→ Activity:
Reproduce the data below word for word.

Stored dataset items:
##########

Within r2SCAN+rVV10, a C atom (bonded to 3 H and I) of gaseous iodomethane (CH3I) (molecule in isolation) is found to have a d(C–H) of 1.08 Å and a d(C–I) of 2.14 Å.

Within PBE0-D3(BJ)//ωB97X-D3(BJ), the vapor-phase conversion of MoCl5 to Mo(N(CH3)2)Cl4 by ligand exchange with SiH3N(CH3)2 (byproduct SiH3Cl) (remark: not checked against measurements) is found to have a ΔH‡(298 K) relative to separated reactants on the doublet surface of 0.3 kJ/mol.

Within r2SCAN with semicore states, an O atom (bonded to 2 In and 2 Ga at 1.82 to 2.22 Å) in amorphous InGaO_x (In/Ga = 2/1) (defect-free, melt-quenched sample 2) (remark: such values missed their lab check; a learned potential made the glass) is found to have a ¹⁷O NMR quadrupolar coupling parameter C_Q of -2.54 MHz.

Within optB88-vdW//rev-vdW-DF2, the reaction Ru(CH3CH(CH2)CH3)F4* → RuF4* + CH3CH(CH2)CH3* on Al-terminated RuAl(100) (remark: the same calculation in rev-vdW-DF2 missed its lab check; only an estimate, as no saddle converged) is found to have an activation barrier relative to the adsorbed reactant of 1.78 eV.

A Ti atom (bonded to 4 O, and to O of the surface) of intact adsorbed Ti(OiPr)4 on hydroxylated α-Al2O3(0001) termination with 15.3 μ-OH/nm² (0.73 nm⁻² coverage) was studied in r2SCAN ΔSCF on r2SCAN+rVV10 geometries (remark: not checked against measurements; less sure, as electrons probably drifted into a level that the hole pulls down; less sure for a transition metal in a compound), where its core-level Ti 2p3/2 binding-energy shift (relative to Ti bonded to 4 O in gaseous Ti(OiPr)4) equals -0.28 eV and its final-state (screening) part of the Ti 2p3/2 shift (relative to Ti bonded to 4 O in gaseous Ti(OiPr)4) equals -0.96 eV.

Within optB88-vdW//rev-vdW-DF2, the (213) facet of VAl3 (vanadium trialuminide) (space group I4/mmm) (outer planes as cut: Al/Al/V/Al at depths of 0.0/0.4/0.7/1.1 Å, axes: 3.8 × 3.8 × 8.3 Å) (remark: not checked against measurements) is found to have a specific surface energy (at mid-range chemical potentials) of 1.67 J/m^2.

gaseous Mo(CO)4(SMe2) (name: tetracarbonyl(dimethyl sulfide)molybdenum) was studied in binary-encounter-Bethe (BEB) theory on Hartree-Fock orbitals with an ωB97M-V threshold (remark: not checked against measurements; Hartree-Fock's electronic state may differ from DFT's), where its total electron-impact ionization cross section at 50 eV equals 22.7 Å², its total electron-impact ionization cross section at 70 eV equals 24.6 Å², its total electron-impact ionization cross section at 100 eV equals 24.5 Å², its total electron-impact ionization cross section at 200 eV equals 20.1 Å², its total electron-impact ionization cross section at 500 eV equals 12.2 Å² and its total electron-impact ionization cross section at 1000 eV equals 7.46 Å².

Within LDA, wurtzite-structure Al0.67Sc0.33N with 16.7% of its cation sites occupied by La ((0001) film, in-plane biaxial strain -2%, a single quasi-random Al24Sc16La8N48 configuration) (remark: the same calculation in r2SCAN+rVV10 missed its lab check) is found to have a kt2 (electromechanical coupling) of 10.6 %.

the reaction Cu(P(CH3)3)* → Cu* + P(CH3)3* on Al-terminated θ-CuAl2(001) precovered with 10.9 Al per nm² (slab area 1.46 × 10⁻¹⁴ cm² per cell) was studied in harmonic transition-state theory on optB88-vdW//rev-vdW-DF2 (remark: the same calculation in rev-vdW-DF2 missed its lab check on clean surfaces' barriers), where its log10 of the forward rate constant in s⁻¹ at 200 °C equals 5.7, its log10 of the forward rate constant in s⁻¹ at 300 °C equals 7.0, its log10 of the forward rate constant in s⁻¹ at 400 °C equals 7.9 and its 300 °C reverse rate constant per site at unit coverages, log10(k/s⁻¹) equals 7.6.

the reaction CH2NH2* → CH2NH* + H* on Si-terminated tetragonal WSi2(112) was studied in rev-vdW-DF2, where its N–H distance in the transition state, breaking bond equals 1.47 Å, its magnitude of the TS imaginary frequency with the slab atoms held fixed equals 1346 cm^-1, its net Bader charge of the adsorbate at the transition state equals -1.14 e and its change in forward activation energy on including zero-point energy equals -0.20 eV.

Within DD-RSH-CAM, interstitial K in alpha-quartz SiO2 (space group P3221) (remark: a lower state may be missing; this method missed its lab check on levels) is found to have a PL FWHM (300 K, hole capture, initial charge 0) of 1.22 eV.

SiCl4 on a 2×2 InP(100) surface terminated in P dimers, one H per dimer (adsorbed as the whole molecule, 0.72 per square nanometre) was studied in rev-vdW-DF2//r2SCAN+rVV10 (remark: not checked against measurements; at best metastable, as a reacted form is lower in r2SCAN+rVV10), where its electronic adsorption energy ΔE_ads, exothermic negative equals -0.42 eV.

##########

→ Result below:
Within r2SCAN+rVV10, a C atom (bonded to 3 H and I) of gaseous iodomethane (CH3I) (molecule in isolation) is found to have a d(C–H) of 1.08 Å and a d(C–I) of 2.14 Å.

Within PBE0-D3(BJ)//ωB97X-D3(BJ), the vapor-phase conversion of MoCl5 to Mo(N(CH3)2)Cl4 by ligand exchange with SiH3N(CH3)2 (byproduct SiH3Cl) (remark: not checked against measurements) is found to have a ΔH‡(298 K) relative to separated reactants on the doublet surface of 0.3 kJ/mol.

Within r2SCAN with semicore states, an O atom (bonded to 2 In and 2 Ga at 1.82 to 2.22 Å) in amorphous InGaO_x (In/Ga = 2/1) (defect-free, melt-quenched sample 2) (remark: such values missed their lab check; a learned potential made the glass) is found to have a ¹⁷O NMR quadrupolar coupling parameter C_Q of -2.54 MHz.

Within optB88-vdW//rev-vdW-DF2, the reaction Ru(CH3CH(CH2)CH3)F4* → RuF4* + CH3CH(CH2)CH3* on Al-terminated RuAl(100) (remark: the same calculation in rev-vdW-DF2 missed its lab check; only an estimate, as no saddle converged) is found to have an activation barrier relative to the adsorbed reactant of 1.78 eV.

A Ti atom (bonded to 4 O, and to O of the surface) of intact adsorbed Ti(OiPr)4 on hydroxylated α-Al2O3(0001) termination with 15.3 μ-OH/nm² (0.73 nm⁻² coverage) was studied in r2SCAN ΔSCF on r2SCAN+rVV10 geometries (remark: not checked against measurements; less sure, as electrons probably drifted into a level that the hole pulls down; less sure for a transition metal in a compound), where its core-level Ti 2p3/2 binding-energy shift (relative to Ti bonded to 4 O in gaseous Ti(OiPr)4) equals -0.28 eV and its final-state (screening) part of the Ti 2p3/2 shift (relative to Ti bonded to 4 O in gaseous Ti(OiPr)4) equals -0.96 eV.

Within optB88-vdW//rev-vdW-DF2, the (213) facet of VAl3 (vanadium trialuminide) (space group I4/mmm) (outer planes as cut: Al/Al/V/Al at depths of 0.0/0.4/0.7/1.1 Å, axes: 3.8 × 3.8 × 8.3 Å) (remark: not checked against measurements) is found to have a specific surface energy (at mid-range chemical potentials) of 1.67 J/m^2.

gaseous Mo(CO)4(SMe2) (name: tetracarbonyl(dimethyl sulfide)molybdenum) was studied in binary-encounter-Bethe (BEB) theory on Hartree-Fock orbitals with an ωB97M-V threshold (remark: not checked against measurements; Hartree-Fock's electronic state may differ from DFT's), where its total electron-impact ionization cross section at 50 eV equals 22.7 Å², its total electron-impact ionization cross section at 70 eV equals 24.6 Å², its total electron-impact ionization cross section at 100 eV equals 24.5 Å², its total electron-impact ionization cross section at 200 eV equals 20.1 Å², its total electron-impact ionization cross section at 500 eV equals 12.2 Å² and its total electron-impact ionization cross section at 1000 eV equals 7.46 Å².

Within LDA, wurtzite-structure Al0.67Sc0.33N with 16.7% of its cation sites occupied by La ((0001) film, in-plane biaxial strain -2%, a single quasi-random Al24Sc16La8N48 configuration) (remark: the same calculation in r2SCAN+rVV10 missed its lab check) is found to have a kt2 (electromechanical coupling) of 10.6 %.

the reaction Cu(P(CH3)3)* → Cu* + P(CH3)3* on Al-terminated θ-CuAl2(001) precovered with 10.9 Al per nm² (slab area 1.46 × 10⁻¹⁴ cm² per cell) was studied in harmonic transition-state theory on optB88-vdW//rev-vdW-DF2 (remark: the same calculation in rev-vdW-DF2 missed its lab check on clean surfaces' barriers), where its log10 of the forward rate constant in s⁻¹ at 200 °C equals 5.7, its log10 of the forward rate constant in s⁻¹ at 300 °C equals 7.0, its log10 of the forward rate constant in s⁻¹ at 400 °C equals 7.9 and its 300 °C reverse rate constant per site at unit coverages, log10(k/s⁻¹) equals 7.6.

the reaction CH2NH2* → CH2NH* + H* on Si-terminated tetragonal WSi2(112) was studied in rev-vdW-DF2, where its N–H distance in the transition state, breaking bond equals 1.47 Å, its magnitude of the TS imaginary frequency with the slab atoms held fixed equals 1346 cm^-1, its net Bader charge of the adsorbate at the transition state equals -1.14 e and its change in forward activation energy on including zero-point energy equals -0.20 eV.

Within DD-RSH-CAM, interstitial K in alpha-quartz SiO2 (space group P3221) (remark: a lower state may be missing; this method missed its lab check on levels) is found to have a PL FWHM (300 K, hole capture, initial charge 0) of 1.22 eV.

SiCl4 on a 2×2 InP(100) surface terminated in P dimers, one H per dimer (adsorbed as the whole molecule, 0.72 per square nanometre) was studied in rev-vdW-DF2//r2SCAN+rVV10 (remark: not checked against measurements; at best metastable, as a reacted form is lower in r2SCAN+rVV10), where its electronic adsorption energy ΔE_ads, exothermic negative equals -0.42 eV.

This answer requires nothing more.